**EXERCISE OBJECTIVE:** The goal is to restate all of the records below word for word.
▶
Crystal & Symmetry & System & Theory & Remark & Result \\
\hline
C11H14ClNO2 & P21 & (001) surface & ML-r2SCAN+rVV10 & - & E_surf 0.10 J/m2 \\
copper diphosphide & P2_1/c, No. 14 & - & ML-r2SCAN & - & r2SCAN electronic dielectric constant 14.3 \\
R-3m YOF(0001) covered by I4/m Ti5Te4(100) & - & - & ML-r2SCAN+rVV10 & this method failed a lab check & W_sep 0.24 J/m2 \\
CaCo4SnO8 & Pm & Ca vacancy, in the growth that favours it most & ML-r2SCAN with HSE06 band edges & further charges may be stable & defect formation energy with EF halfway between the VBM and CBM 1.15 eV \\
Ca3Pd2Al9 & Immm, No. 71 & - & ML-HSE06 & - & predicted E_gap 0.00 eV \\
InSe & R3m & I on Se's site & ML-HSE06 & further charges may be stable & (+/0) charge transition level above the VBM 1.18 eV \\
BeSiP2 & I-42d & (101) surface & an ML model of the study of adsorption in HSE06+D4 (starting from r2SCAN's structures) & - & O* adsorption energy ΔE_ads (hybrid DFT, HSE06+D4) -0.86 eV \\
Rh(Sc) alloy at 500 K & - & - & ML-r2SCAN & - & grain-boundary segregation free energy ΔG_seg -0.49 eV \\
R-3m Sb(0001) deposited on Pnma Ca2GeO4(010), fit 2 & - & - & ML-r2SCAN+rVV10 with HSE06 band edges & this method failed a lab check & n-type SBH 1.89 eV \\
RaGeF6 & R-3, No. 148 & - & ML-r2SCAN+U & - & rigidity modulus 24.4 GPa \\
gadolinium orthotantalate & Pbcn, No. 60 & O_i center, in the growth that favours it most & ML-r2SCAN with HSE06 band edges & further charges may be stable & defect formation energy with EF halfway between the VBM and CBM 2.07 eV \\
amorphous Ge76Ni24 oxynitride with 5% N & - & - & ML-r2SCAN+rVV10 & a learned potential made the glass & Young's modulus of elasticity 59 GPa \\
Ga5N3S3 & Pmm2, No. 25 & - & ML-r2SCAN+rVV10 & - & E_f -0.69 eV atom⁻¹ \\
CaHfxSn1−xO3 (x = 0.75)/KNbO3 heterostructure, pseudomorphic on SrTiO3(001) & - & - & an ML model of a dielectric-dependent hybrid+SOC & this method failed a lab check & conduction band offset (KNbO3 relative to CaHf0.75Sn0.25O3) -3.50 eV \\
Li4Y3ScS8 & R-3m, No. 166 & - & ML-r2SCAN+rVV10 & - & rigidity modulus 35.3 GPa \\
BaZrxTi1−xO3 (x = 0.25)/La0.5Y0.5Al0.5Sc0.5O3 heterostructure, pseudomorphic on LaScO3(001) & - & - & an ML model of a dielectric-dependent hybrid+SOC & this method failed a lab check & conduction band offset (La0.5Y0.5Al0.5Sc0.5O3 relative to BaZr0.25Ti0.75O3) 2.83 eV \\
AlP/ZnSe0.75Te0.25 on GaP(001) & - & - & ML-HSE06+SOC & this method failed a lab check & valence band offset (AlP relative to ZnSe0.75Te0.25) -0.78 eV \\
Ag9Bi2SbS2N4O10 & R3, No. 146 & - & ML-HSE06 & - & clamped-ion dielectric permittivity ε(∞) 5.40 \\
Rb2Mn2C12O12·2H2O & P2_1/c, No. 14 & neutral V_H center, H-rich & ML-r2SCAN+rVV10 & - & E_form 1.41 eV \\
Pd3Bi2S2 & R3m, No. 160 & - & ML-HSE06 & - & predicted E_gap 0.00 eV \\
P & P-1 & Si on P's site, in the growth that favours it most & ML-r2SCAN+rVV10 with HSE06 band edges & further charges may be stable & defect formation energy with EF halfway between the VBM and CBM 1.25 eV \\
interface between Ni(111) and B-type pentoxide-type Ta2O5(111) & - & - & ML-r2SCAN+rVV10 with HSE06 band edges & - & n-type SBH 1.19 eV \\
Ca3CoIrO6 & C2/c, No. 15 & - & ML-r2SCAN+U & without LO-TO splitting & highest Γ-point phonon frequency 673 cm^-1 \\
amorphous 44ZnO–30WO3–26GeO2 (mol%) & - & - & ML-r2SCAN+rVV10 & a learned potential made the glass & E_form -1.90 eV atom⁻¹ \\
Sr2InNbTe6 & P2_1/c, No. 14 & B_Te center & ML-r2SCAN with HSE06 band edges & further charges may be stable & (0/-) charge transition level above the VBM 0.29 eV \\
Fm-3m KCl(110) on Pnma Sr2Sn(100) & - & - & ML-r2SCAN+rVV10 & this method failed a lab check & W_sep 0.53 J/m2 \\
(021) SrCuScTe3 surface & Cmcm, No. 63 & from the bulk band edges & ML-r2SCAN+rVV10 & - & VBM depth below vacuum 4.86 eV \\
BaLu2O4 & Pnma, No. 62 & F_O center, in the growth that favours it most & ML-r2SCAN with HSE06 band edges & further charges may be stable & defect formation energy with EF halfway between the VBM and CBM -0.95 eV \\
Rb2Bi4Se4S5 & Pmmm, No. 47 & - & ML-r2SCAN+rVV10 & - & electron effective mass m* 0.38 m_e \\
Si5H8La4O6 & P-1 & - & ML-r2SCAN+rVV10 & - & predicted E_gap 1.79 eV \\
Ag4HgSi2S7 & Cc, No. 9 & - & ML-r2SCAN and r2SCAN+rVV10 & - & total (electronic + ionic) dielectric constant 12.2 \\
Rb2Pb3S4 & C2/m & - & ML-r2SCAN+rVV10 & - & electron effective mass m* 0.44 m_e \\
◀
**RESULT:**
Crystal & Symmetry & System & Theory & Remark & Result \\
\hline
C11H14ClNO2 & P21 & (001) surface & ML-r2SCAN+rVV10 & - & E_surf 0.10 J/m2 \\
copper diphosphide & P2_1/c, No. 14 & - & ML-r2SCAN & - & r2SCAN electronic dielectric constant 14.3 \\
R-3m YOF(0001) covered by I4/m Ti5Te4(100) & - & - & ML-r2SCAN+rVV10 & this method failed a lab check & W_sep 0.24 J/m2 \\
CaCo4SnO8 & Pm & Ca vacancy, in the growth that favours it most & ML-r2SCAN with HSE06 band edges & further charges may be stable & defect formation energy with EF halfway between the VBM and CBM 1.15 eV \\
Ca3Pd2Al9 & Immm, No. 71 & - & ML-HSE06 & - & predicted E_gap 0.00 eV \\
InSe & R3m & I on Se's site & ML-HSE06 & further charges may be stable & (+/0) charge transition level above the VBM 1.18 eV \\
BeSiP2 & I-42d & (101) surface & an ML model of the study of adsorption in HSE06+D4 (starting from r2SCAN's structures) & - & O* adsorption energy ΔE_ads (hybrid DFT, HSE06+D4) -0.86 eV \\
Rh(Sc) alloy at 500 K & - & - & ML-r2SCAN & - & grain-boundary segregation free energy ΔG_seg -0.49 eV \\
R-3m Sb(0001) deposited on Pnma Ca2GeO4(010), fit 2 & - & - & ML-r2SCAN+rVV10 with HSE06 band edges & this method failed a lab check & n-type SBH 1.89 eV \\
RaGeF6 & R-3, No. 148 & - & ML-r2SCAN+U & - & rigidity modulus 24.4 GPa \\
gadolinium orthotantalate & Pbcn, No. 60 & O_i center, in the growth that favours it most & ML-r2SCAN with HSE06 band edges & further charges may be stable & defect formation energy with EF halfway between the VBM and CBM 2.07 eV \\
amorphous Ge76Ni24 oxynitride with 5% N & - & - & ML-r2SCAN+rVV10 & a learned potential made the glass & Young's modulus of elasticity 59 GPa \\
Ga5N3S3 & Pmm2, No. 25 & - & ML-r2SCAN+rVV10 & - & E_f -0.69 eV atom⁻¹ \\
CaHfxSn1−xO3 (x = 0.75)/KNbO3 heterostructure, pseudomorphic on SrTiO3(001) & - & - & an ML model of a dielectric-dependent hybrid+SOC & this method failed a lab check & conduction band offset (KNbO3 relative to CaHf0.75Sn0.25O3) -3.50 eV \\
Li4Y3ScS8 & R-3m, No. 166 & - & ML-r2SCAN+rVV10 & - & rigidity modulus 35.3 GPa \\
BaZrxTi1−xO3 (x = 0.25)/La0.5Y0.5Al0.5Sc0.5O3 heterostructure, pseudomorphic on LaScO3(001) & - & - & an ML model of a dielectric-dependent hybrid+SOC & this method failed a lab check & conduction band offset (La0.5Y0.5Al0.5Sc0.5O3 relative to BaZr0.25Ti0.75O3) 2.83 eV \\
AlP/ZnSe0.75Te0.25 on GaP(001) & - & - & ML-HSE06+SOC & this method failed a lab check & valence band offset (AlP relative to ZnSe0.75Te0.25) -0.78 eV \\
Ag9Bi2SbS2N4O10 & R3, No. 146 & - & ML-HSE06 & - & clamped-ion dielectric permittivity ε(∞) 5.40 \\
Rb2Mn2C12O12·2H2O & P2_1/c, No. 14 & neutral V_H center, H-rich & ML-r2SCAN+rVV10 & - & E_form 1.41 eV \\
Pd3Bi2S2 & R3m, No. 160 & - & ML-HSE06 & - & predicted E_gap 0.00 eV \\
P & P-1 & Si on P's site, in the growth that favours it most & ML-r2SCAN+rVV10 with HSE06 band edges & further charges may be stable & defect formation energy with EF halfway between the VBM and CBM 1.25 eV \\
interface between Ni(111) and B-type pentoxide-type Ta2O5(111) & - & - & ML-r2SCAN+rVV10 with HSE06 band edges & - & n-type SBH 1.19 eV \\
Ca3CoIrO6 & C2/c, No. 15 & - & ML-r2SCAN+U & without LO-TO splitting & highest Γ-point phonon frequency 673 cm^-1 \\
amorphous 44ZnO–30WO3–26GeO2 (mol%) & - & - & ML-r2SCAN+rVV10 & a learned potential made the glass & E_form -1.90 eV atom⁻¹ \\
Sr2InNbTe6 & P2_1/c, No. 14 & B_Te center & ML-r2SCAN with HSE06 band edges & further charges may be stable & (0/-) charge transition level above the VBM 0.29 eV \\
Fm-3m KCl(110) on Pnma Sr2Sn(100) & - & - & ML-r2SCAN+rVV10 & this method failed a lab check & W_sep 0.53 J/m2 \\
(021) SrCuScTe3 surface & Cmcm, No. 63 & from the bulk band edges & ML-r2SCAN+rVV10 & - & VBM depth below vacuum 4.86 eV \\
BaLu2O4 & Pnma, No. 62 & F_O center, in the growth that favours it most & ML-r2SCAN with HSE06 band edges & further charges may be stable & defect formation energy with EF halfway between the VBM and CBM -0.95 eV \\
Rb2Bi4Se4S5 & Pmmm, No. 47 & - & ML-r2SCAN+rVV10 & - & electron effective mass m* 0.38 m_e \\
Si5H8La4O6 & P-1 & - & ML-r2SCAN+rVV10 & - & predicted E_gap 1.79 eV \\
Ag4HgSi2S7 & Cc, No. 9 & - & ML-r2SCAN and r2SCAN+rVV10 & - & total (electronic + ionic) dielectric constant 12.2 \\
Rb2Pb3S4 & C2/m & - & ML-r2SCAN+rVV10 & - & electron effective mass m* 0.44 m_e \\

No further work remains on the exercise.